> Task to complete: The required answer is every line of the data containing the word "check".

-------- Data for processing

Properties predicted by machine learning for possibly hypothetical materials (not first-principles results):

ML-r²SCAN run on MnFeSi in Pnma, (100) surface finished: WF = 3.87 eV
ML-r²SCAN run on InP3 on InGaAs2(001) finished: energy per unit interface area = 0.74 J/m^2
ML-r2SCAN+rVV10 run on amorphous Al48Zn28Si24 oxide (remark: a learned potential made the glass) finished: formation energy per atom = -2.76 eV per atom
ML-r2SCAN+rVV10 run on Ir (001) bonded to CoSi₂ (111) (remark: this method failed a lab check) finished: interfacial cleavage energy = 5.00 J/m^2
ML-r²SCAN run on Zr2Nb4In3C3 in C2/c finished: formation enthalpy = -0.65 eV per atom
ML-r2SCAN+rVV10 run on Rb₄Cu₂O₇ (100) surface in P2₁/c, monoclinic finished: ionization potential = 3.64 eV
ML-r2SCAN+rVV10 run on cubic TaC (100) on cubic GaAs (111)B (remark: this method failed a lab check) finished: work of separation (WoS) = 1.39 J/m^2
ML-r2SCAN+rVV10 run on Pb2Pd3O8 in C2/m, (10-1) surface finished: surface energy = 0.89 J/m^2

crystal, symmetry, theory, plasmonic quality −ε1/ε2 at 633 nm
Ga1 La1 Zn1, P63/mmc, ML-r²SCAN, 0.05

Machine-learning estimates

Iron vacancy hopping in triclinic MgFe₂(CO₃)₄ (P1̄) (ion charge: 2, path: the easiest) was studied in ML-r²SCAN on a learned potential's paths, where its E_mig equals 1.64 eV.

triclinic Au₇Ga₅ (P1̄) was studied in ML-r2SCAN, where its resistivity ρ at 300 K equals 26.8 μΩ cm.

----------------

> Exercise response:
ML-r2SCAN+rVV10 run on Ir (001) bonded to CoSi₂ (111) (remark: this method failed a lab check) finished: interfacial cleavage energy = 5.00 J/m^2
ML-r2SCAN+rVV10 run on cubic TaC (100) on cubic GaAs (111)B (remark: this method failed a lab check) finished: work of separation (WoS) = 1.39 J/m^2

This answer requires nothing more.